In the entries that follow, find the line containing "gas-phase dissociation Mo(CNMe)⁻", then output exactly every line from the first through that one.

━━━ Given data ━━━

Simulation summary

Calculations on NpMoB4 (#55) with r2SCAN yield a ΔHf of -0.57 eV atom⁻¹.
Experimentally, Ca3UO6 (phase not stated) has a formation enthalpy of -3305.4 kJ/mol, or -3.4258 eV/atom (298.15 K, solution calorimetry). Calculations on Ca3UO6 (tricalcium uranate) (#148) with r2SCAN yield a ΔHf of -3.42 eV atom⁻¹.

DFT results

Formula, Symmetry, Case, Theory, Remark, Result
free pair of neutral hydrogen and rhodium atoms, -, "lowest-lying state found, taken as positive with the positive pole at Rh", scalar-relativistic r2SCAN, -, μ at 1.2 Å separation 1.41 D; μ at 1.3 Å separation 1.59 D
gas-phase dissociation Mo(CNMe)⁻ → Mo⁻ + CNMe, -, CNMe: methyl isocyanide, ωB97M-V//ωB97X-D3(BJ), not checked against measurements; spin-contaminated, dissociation energy D_0 0.69 eV
"methylated a-SiO2 representing SiOCH, with surface densities of 2.8 nm⁻² for Si-CH3 and 1.4 nm⁻² for OH", -, "reaction O-H* + Si2H6 → O-SiH3* + SiH4, in-plane cell area 1.45 nm²", r2SCAN+rVV10, one patch of a glass that a learned potential made; the slab may have a lower form, Si–O bond length of the newly formed bond in the product 1.64 Å
"bare Si(100), with buckled dimers (p(2×2))", -, "one impact of a neutral 35 eV Ar atom, incident along the normal, aimed at a point 0.1 Å from the highest Si atom, on a line that passes 0.10 Å from Si at the top and 1.82 Å from Si 1.4 Å below the top, slab at 0 K, depths below the host's highest atom, negative above it", r2SCAN molecular dynamics, "one trajectory, not a mean", projectile's kinetic energy 1 fs into the simulation 34.99 eV; projectile's kinetic energy 6 fs into the simulation 34.82 eV; projectile's kinetic energy 11 fs into the simulation 33.91 eV; projectile's kinetic energy 16.2 fs into the simulation 31.05 eV; projectile's kinetic energy 22 fs into the simulation 13.99 eV; projectile's kinetic energy 42 fs into the simulation 0.74 eV
[In(C6H5O)(H2O)5]²⁺ in aqueous solution, -, "octahedral, singlet, ligand bound by 1 phenolic O; ligand, in any protonation state: phenolate", ωB97M-V/SMD//B3LYP-D4 with 12 explicit outer waters, -, net IAO charge on the outer-sphere waters 0.69 e
vapor-phase conversion of IrCl3 into IrH2Cl3 via H2 oxidative addition, -, -, transition-state theory with Eckart tunneling on PW6B95-D3(BJ)//ωB97X-D3(BJ), "the same calculation in ωB97M-V missed its lab check on rates; a lower saddle may exist; needs a change of spin, so may be far slower; overstated, as the saddle lies below the reactants; may be far slower at low pressure; strong spin-orbit coupling is left out", base-10 logarithm of the bimolecular rate constant in cm³ molecule⁻¹ s⁻¹ for the triplet path at 100 °C in the high-pressure limit -10.6; base-10 logarithm of the bimolecular rate constant in cm³ molecule⁻¹ s⁻¹ for the triplet path at 200 °C in the high-pressure limit -10.7; base-10 logarithm of the bimolecular rate constant in cm³ molecule⁻¹ s⁻¹ for the triplet path at 300 °C in the high-pressure limit -10.8; base-10 logarithm of the bimolecular rate constant in cm³ molecule⁻¹ s⁻¹ for the triplet path at 400 °C in the high-pressure limit -10.8
GaN, -, "substitutional Sr impurity at the Ga site, most stable geometry for each charge state", r2SCAN, not checked against measurements, "Ω_rel for q = -1 with EF at the valence-band maximum 15.6 Å^3; ΔV_rel (q = -1, EF = EC) 9.9 Å^3; dΔE_f/dε for (001) in-plane biaxial strain (positive in tension), q = -1, εF = 0 at the VBM -299 meV/%; strain sensitivity of the charged-state formation energy at the VBM, q = -1, uniaxial tensile stress along [100], signed per unit tensile strain -101 meV/%"
"InGaZnO4 (amorphous, low density, 4.75 g/cm³)", -, "O atom (bonded to 3 In and 1 Ga; 2.74 Å from the defect) at an O vacancy holding two H (charge +2; as one H on metal and a hydroxyl; the missing O was bonded to 2 In, 1 Ga and 1 Zn; nearest metals Ga at 1.9 Å, In at 2.2 Å, In at 2.6 Å, Zn at 2.6 Å and Zn at 3.5 Å)", HSE06 on r2SCAN geometries, such values missed their lab check; a learned potential made the glass, C_Q(¹⁷O) 2.82 MHz
a free-standing (100) film of 2 cation layers cut from polar orthorhombic (Pca21) Hf0.5Zr0.5O2, -, "polar axis c, Hf and Zr in alternate planes, with 2 H2O taken up on each face per 26 Å² cell", HSE06 on r2SCAN+rVV10 geometries, not checked against measurements; sensitive to the arrangement of H; the k-mesh can miss a band edge, ionization potential E_vac − E_VBM at the positively polarized surface 7.02 eV; ionisation energy I of the surface with negative bound charge 7.18 eV; E_vac − E_CBM at the positive polar face 1.01 eV; electron affinity of the negative polar surface 1.17 eV; calculated electronic band gap (counting any surface states) 6.01 eV
a-HfO2 with an OH site density of 6.7 sites/nm², -, "reaction Hf(NMe2)4 → HfC8H24N4(H)* (in which the surface's O-H bond parts, with what it took from the surface in brackets; Hf(NMe2)4 = tetrakis(dimethylamido)hafnium) at a full inhibitor layer of (dimethylamino)trimethylsilane (bound by SiMe3(NMe2) + H* → SiC3H9* + C2H7N; 2.5 per nm²), less one molecule per cell,, 1.19 nm² supercell, gas pressure 10 Pa", transition-state theory on rev-vdW-DF2//r2SCAN+rVV10, "not checked against measurements; from a constrained structure, not a true saddle; one patch of a glass that a learned potential made; with estimated vibrations", "log k (base 10, k in s⁻¹) for the surface reaction from the adsorbed state at 250 °C 6.7"
P–CF3 bond cleavage in gas-phase P(CF3), -, -, CCSD(T)//ωB97X-D3(BJ), not checked against measurements, BDE(0 K) 2.54 eV
Li2AgPb, F-43m, DFT-r2SCAN optimised crystal structure, LAK, -, Fermi velocity averaged over the Fermi surface 10.9 ×10⁵ m/s
gaseous ScCl3(AsH3), -, name: (arsine)trichloroscandium, ωB97M-V without VV10//ωB97X-D3(BJ), -, dipole moment μ 4.19 D
reaction Ti(N(CH3)2)3(Cp)* → Ti(cyclo[CCHCHCHCH])(N(CH3)2)3* + H* on N/Ti-terminated TiN(100), -, -, RPBE//rev-vdW-DF2, -, transition-state energy referenced to the vapor-phase reactant 2.74 eV
"amorphous mixed oxide of indium, gallium and zinc in the atomic proportions 2:1:3", -, "O atom (bonded to 2 In and 1 Ga at 1.84 to 2.28 Å), quenched sample no. 2, free of defects", LAK on r2SCAN geometries, "such values missed their lab check; a learned potential made the glass; the sign means little, as η is near 1", C_Q(¹⁷O) -3.75 MHz
perovskite cell of 4 SrTiO3 units with co-substitution of 1 Sr by La and 1 Ti by Al, -, "(110) film, 0% biaxial misfit strain, most stable of the configurations tested, P1 phase, pseudocubic frame with a ≤ b, mechanically clamped single domain at 0 K", LDA, "the same calculation in r2SCAN+rVV10 missed its lab check; for one orientation of the dopants; seems to include a switch that may be irreversible; the cell is polar, so this may be a frozen ferroelectric's response; r2SCAN+rVV10 missed a lab check of how strain shifts anatase's soft mode; omits the quantum motion that keeps real SrTiO3 non-polar", out-of-plane ΔP at 1 MV/cm (softer polarity) 12.76 μC/cm2; energy-storage density W at 1 MV/cm normal to the film in the softer sense 4.82 J/cm³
DFT results

transition-state theory on ωB97M-V//r2SCAN+rVV10 predicts that the reaction O-Hf(C5H5)(NMe2)2* + O3 → O-Hf(NMe2)2(C5H5O3)* (oxidant's insertion; following O-H* + HfCp(NMe2)3 → O-Hf(C5H5)(NMe2)2* + HNMe2; the grafted Hf is bonded to two O of the surface) on hydroxylated monoclinic HfO2(-111), with 2.3 terminal OH and 2.3 bridging OH per nm² (1.31 nm² cell) (remark: not checked against measurements; a barrierless path may exist; its electronic state is in doubt; one determinant describes ozone poorly) has a log10 of the rate of crossing the barrier in s⁻¹ (from the gas at 1 Torr, per free site, 100 °C) of -6.3, a log10 of the rate of crossing the barrier in s⁻¹ (from the gas at 1 Torr, per free site, 200 °C) of -4.6, a log10 of the rate of crossing the barrier in s⁻¹ (from the gas at 1 Torr, per free site, 300 °C) of -3.5 and a log10 of the rate of crossing the barrier in s⁻¹ (from the gas at 1 Torr, per free site, 400 °C) of -2.7. transition-state theory on HSE06-D3(BJ)//r2SCAN+rVV10 with a ωB97M-V cluster correction gives the etch step (*O)SiF3 + HCl(g) → *OH + SiClF3(g) (HCl breaking the last Si-O back bond; once the site has reacted with 1 HF) on F/SiO2(0001) (α-quartz, F coverage 9.7 nm⁻²) (cell area 1.44 nm²) (remark: r2SCAN+rVV10 missed its lab check on barriers; a higher saddle may lie on the way) a log10 of the rate of crossing the barrier in s⁻¹ (from the gas at 1 Torr, per free site, 25 °C) of -24.9, a log10 of the rate of crossing the barrier in s⁻¹ (from the gas at 1 Torr, per free site, 250 °C) of -13.5, a log10 of the rate of crossing the barrier in s⁻¹ (from the gas at 1 Torr, per free site, 600 °C) of -7.3, a log10 of the rate constant of crossing the barrier in s⁻¹ (from the adsorbed state, 25 °C) of -18.9 and a log10 of the rate constant of crossing the barrier in s⁻¹ (from the adsorbed state, 250 °C) of -6.4. transition-state theory on rev-vdW-DF2//r2SCAN+rVV10 predicts that the etch step F2(g) → F (on a further Ge) + F (on a further Si), with the surface's Ge-Si parted (the first reaction of F2 near the Si-Ge back bond of (*Ge)SiF3; once the site has reacted with 2 F2) on (100)-(2×1) Si0.5Ge0.5 with one F on each dimer atom (at a site where one Ge atom starts bonded to Si at 2.36, Ge at 2.43, Ge at 2.44, Ge at 2.45 Å, 1.22 nm² cell) (remark: r2SCAN+rVV10 missed its lab check on barriers; another bond may react more easily; one random arrangement of the alloy; the saddle may be that of another motion) has a log10 of the rate of crossing the barrier in s⁻¹ (from the gas at 1 Torr, per free site, 25 °C) of 2.9, a log10 of the rate of crossing the barrier in s⁻¹ (from the gas at 1 Torr, per free site, 250 °C) of 3.1 and a log10 of the rate of crossing the barrier in s⁻¹ (from the gas at 1 Torr, per free site, 600 °C) of 3.3. transition-state theory on rev-vdW-DF2//r2SCAN+rVV10 predicts that the reaction Si2H6(g) → Si2H5* + H* (dissociative adsorption) at the two atoms of one dimer (bare Si and bare Si) on clean Si(001)-(2×1) with one Ga atom in the nearest equivalent top-layer site not bonded to the reaction site (2.36 nm² supercell) (remark: r2SCAN+rVV10 missed its lab check on barriers) has a log10 of the rate of crossing the barrier in s⁻¹ (from the gas at 1 Torr, per free site, 400 °C) of 2.9, a log10 of the rate of crossing the barrier in s⁻¹ (from the gas at 1 Torr, per free site, 600 °C) of 2.5, a log10 of the rate of crossing the barrier in s⁻¹ (from the gas at 1 Torr, per free site, 800 °C) of 2.3, a log10 of the rate of crossing the barrier in s⁻¹ (from the gas at 1 Torr, per free site, 1000 °C) of 2.2, a log10 of the rate constant of crossing the barrier in s⁻¹ (from the adsorbed state, 400 °C) of 9.7 and a log10 of the rate constant of crossing the barrier in s⁻¹ (from the adsorbed state, 600 °C) of 10.1. transition-state theory on r2SCAN+rVV10 gives the etch step (*Si)2(*SiCl)SiCl + CF2(g) → (*Si)(*SiCl)SiCl-CF2-*Si (CF2 inserting into the Si-Si back bond) on Si(100)-(2×1):Cl with one Cl per dimer atom (cell area 1.18 nm²) (remark: this method missed its lab check on barriers) a log10 of the rate of crossing the barrier in s⁻¹ (from the gas at 1 Torr, per free site, 25 °C) of -3.5, a log10 of the rate of crossing the barrier in s⁻¹ (from the gas at 1 Torr, per free site, 250 °C) of -1.8, a log10 of the rate of crossing the barrier in s⁻¹ (from the gas at 1 Torr, per free site, 600 °C) of -0.7 and a log10 of the rate constant of crossing the barrier in s⁻¹ (from the adsorbed state, 25 °C) of 4.8. transition-state theory on ωB97M-V//r2SCAN+rVV10 predicts that the reaction AlCl3(g) + H* → AlCl2* + HCl(g) (exchange with a surface group; the molecule's Cl atom bonds to the surface group's H atom, and the rest of the molecule stays on the surface) at a surface Ga atom on H-covered GaN(0001) (H on three top atoms in four, 1.05 nm² cell) (remark: not checked against measurements; the products lie above the transition state) has a log10 of the rate of crossing the barrier in s⁻¹ (from the gas at 1 Torr, per free site, 700 °C) of 2.9, a log10 of the rate of crossing the barrier in s⁻¹ (from the gas at 1 Torr, per free site, 900 °C) of 2.6, a log10 of the rate of crossing the barrier in s⁻¹ (from the gas at 1 Torr, per free site, 1100 °C) of 2.4, a log10 of the rate constant of crossing the barrier in s⁻¹ (from an intermediate, 700 °C) of 5.1, a log10 of the rate constant of crossing the barrier in s⁻¹ (from an intermediate, 900 °C) of 6.4 and a log10 of the rate constant of crossing the barrier in s⁻¹ (from an intermediate, 1100 °C) of 7.4. transition-state theory on RPBE//r2SCAN+rVV10 predicts that the etch step (*Ge)3GeCl + MeOH(g) → (*Ge)3Ge(OCH3) + HCl(g) (MeOH replacing Cl) on Ge(111) surface with each topmost Ge atom bonded to one Cl atom (cell area 1.25 nm²) (remark: r2SCAN+rVV10 missed its lab check on barriers) has a log10 of the rate of crossing the barrier in s⁻¹ (from the gas at 1 Torr, per free site, 25 °C) of -34.4, a log10 of the rate of crossing the barrier in s⁻¹ (from the gas at 1 Torr, per free site, 250 °C) of -19.5 and a log10 of the rate of crossing the barrier in s⁻¹ (from the gas at 1 Torr, per free site, 600 °C) of -11.4. transition-state theory on HSE06-D3(BJ)//r2SCAN+rVV10 gives the etch step (*C)3SiF + HF(g) → (*C)2SiF2 + *CH (HF breaking the Si-C back bond) on F-terminated 4H-SiC(0001) (one F per surface Si atom) (cell area 0.98 nm²) (remark: r2SCAN+rVV10 missed its lab check on barriers; on the hexagonally stacked one of this polytype's two terraces) a log10 of the rate of crossing the barrier in s⁻¹ (from the gas at 1 Torr, per free site, 25 °C) of -42.2, a log10 of the rate of crossing the barrier in s⁻¹ (from the gas at 1 Torr, per free site, 250 °C) of -23.1 and a log10 of the rate of crossing the barrier in s⁻¹ (from the gas at 1 Torr, per free site, 600 °C) of -12.9. transition-state theory on RPBE//r2SCAN+rVV10 predicts that the etch step HF(g) → F (on 1 W) + H (on 1 O) (HF splitting its H-F bond, starting over W and O) on W(110), with half a layer of O in threefold hollows (2×1) (1.13 nm² cell) (remark: not checked against measurements) has a log10 of the rate of crossing the barrier in s⁻¹ (from the gas at 1 Torr, per free site, 600 °C) of 2.1. transition-state theory on ωB97M-V//r2SCAN+rVV10 predicts that the etch step (*N)Si(OH)3 + HCOOH(g) → *NH + Si(OCHO)(OH)3(g) (HCOOH breaking the last Si-N back bond; once the site has reacted with 2 H2O) on β-Si3N4(0001) with surface densities of 6.0 NH2/nm² and 6.0 NH/nm² (1.50 nm² supercell) (remark: r2SCAN+rVV10 missed its lab check on barriers) has a log10 of the rate of crossing the barrier in s⁻¹ (from the gas at 1 Torr, per free site, 250 °C) of -8.3, a log10 of the rate of crossing the barrier in s⁻¹ (from the gas at 1 Torr, per free site, 600 °C) of -4.9, a log10 of the rate constant of crossing the barrier in s⁻¹ (from the adsorbed state, 25 °C) of -15.6, a log10 of the rate constant of crossing the barrier in s⁻¹ (from the adsorbed state, 250 °C) of -3.7 and a log10 of the rate constant of crossing the barrier in s⁻¹ (from the adsorbed state, 600 °C) of 2.6. transition-state theory on RPBE//r2SCAN+rVV10 gives the ligand transfer F* + AlCl(CH3)2 → CH3* + AlFCl(CH3), which hands CH3 to a top La atom (originally bonded to 9 F) on LaF3(0001) (1.33 nm² supercell) (remark: r2SCAN+rVV10 missed its lab check on barriers; a higher saddle may lie on the way; a lower path may exist; the products lie above the transition state) a log10 of the rate of crossing the barrier in s⁻¹ (from the gas at 1 Torr, per free site, 350 °C) of -14.6, a log10 of the rate constant of crossing the barrier in s⁻¹ (from the adsorbed state, 150 °C) of -14.9, a log10 of the rate constant of crossing the barrier in s⁻¹ (from the adsorbed state, 250 °C) of -9.7 and a log10 of the rate constant of crossing the barrier in s⁻¹ (from the adsorbed state, 350 °C) of -6.3. transition-state theory on ωB97M-V//r2SCAN+rVV10 predicts that the etch step *Ni + *OH + HBr(g) → *Ni-Br + H2O(g) (HBr turning OH into H2O; once the site has reacted with 1 HBr) on bare NiO(100) (1.38 nm² cell) (remark: not checked against measurements; a barrierless path may exist; no Hubbard U) has a log10 of the rate of crossing the barrier in s⁻¹ (from the gas at 1 Torr, per free site, 25 °C) of -2.6, a log10 of the rate of crossing the barrier in s⁻¹ (from the gas at 1 Torr, per free site, 250 °C) of -0.3, a log10 of the rate of crossing the barrier in s⁻¹ (from the gas at 1 Torr, per free site, 600 °C) of 1.1, a log10 of the rate constant of crossing the barrier in s⁻¹ (from the adsorbed state, 25 °C) of -1.8, a log10 of the rate constant of crossing the barrier in s⁻¹ (from the adsorbed state, 250 °C) of 4.6 and a log10 of the rate constant of crossing the barrier in s⁻¹ (from the adsorbed state, 600 °C) of 8.0. transition-state theory on r2SCAN+rVV10 gives the reaction O-HfCl3* + H2O → O-HfCl2(OH)* + HCl (co-reactant's ligand exchange; following O-H* + HfCl4 → O-HfCl3* + HCl; the grafted Hf is bonded to one O and two OH of the surface) on hydroxylated alpha-Al2O3 (0001) surface with 15.3 bridging OH groups per square nanometre (1.37 nm² supercell) (remark: this method missed its lab check on barriers; the products lie above the transition state) a log10 of the rate of crossing the barrier in s⁻¹ (from the gas at 1 Torr, per free site, 100 °C) of 4.1, a log10 of the rate of crossing the barrier in s⁻¹ (from the gas at 1 Torr, per free site, 200 °C) of 3.9, a log10 of the rate of crossing the barrier in s⁻¹ (from the gas at 1 Torr, per free site, 300 °C) of 3.8, a log10 of the rate of crossing the barrier in s⁻¹ (from the gas at 1 Torr, per free site, 400 °C) of 3.8, a log10 of the rate constant of crossing the barrier in s⁻¹ (from the adsorbed state, 100 °C) of 4.8 and a log10 of the rate constant of crossing the barrier in s⁻¹ (from the adsorbed state, 200 °C) of 6.7.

━━━

* Solution to this exercise *
Simulation summary

Calculations on NpMoB4 (#55) with r2SCAN yield a ΔHf of -0.57 eV atom⁻¹.
Experimentally, Ca3UO6 (phase not stated) has a formation enthalpy of -3305.4 kJ/mol, or -3.4258 eV/atom (298.15 K, solution calorimetry). Calculations on Ca3UO6 (tricalcium uranate) (#148) with r2SCAN yield a ΔHf of -3.42 eV atom⁻¹.

DFT results

Formula, Symmetry, Case, Theory, Remark, Result
free pair of neutral hydrogen and rhodium atoms, -, "lowest-lying state found, taken as positive with the positive pole at Rh", scalar-relativistic r2SCAN, -, μ at 1.2 Å separation 1.41 D; μ at 1.3 Å separation 1.59 D
gas-phase dissociation Mo(CNMe)⁻ → Mo⁻ + CNMe, -, CNMe: methyl isocyanide, ωB97M-V//ωB97X-D3(BJ), not checked against measurements; spin-contaminated, dissociation energy D_0 0.69 eV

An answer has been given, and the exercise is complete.